• _TASK TO CARRY OUT_: Transcribe the entire listing faithfully; every line must match the original.

• _RECORDED INFORMATION_:
Computed values

Within DFT (r2SCAN), the Cu-Zr compound CuZr [No. 63] (under biaxial strain of +3% in the (100) plane) is found to have an a-axis length of 3.132 Å, a unit-cell edge length b of 10.77 Å, a cell length c of 4.237 Å, a crystallographic density Dx of 7.190 g/cm3, a mean distance to the closest neighbouring atom of 2.685 Å and a shortest Cu–neighbor distance in the first coordination shell of 2.593 Å. Experimentally, unstrained CuZr (amorphous) has a density of 7.3 g/cm³.
Within GFN1-xTB (tight binding), W2MoNbS8 (tungsten molybdenum niobium sulfide) [No. 187] (remark: without LO-TO splitting) is found to have a top zone-centre optical mode of 441 cm⁻¹.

• _SOLVED EXERCISE_:
Computed values

Within DFT (r2SCAN), the Cu-Zr compound CuZr [No. 63] (under biaxial strain of +3% in the (100) plane) is found to have an a-axis length of 3.132 Å, a unit-cell edge length b of 10.77 Å, a cell length c of 4.237 Å, a crystallographic density Dx of 7.190 g/cm3, a mean distance to the closest neighbouring atom of 2.685 Å and a shortest Cu–neighbor distance in the first coordination shell of 2.593 Å. Experimentally, unstrained CuZr (amorphous) has a density of 7.3 g/cm³.
Within GFN1-xTB (tight binding), W2MoNbS8 (tungsten molybdenum niobium sulfide) [No. 187] (remark: without LO-TO splitting) is found to have a top zone-centre optical mode of 441 cm⁻¹.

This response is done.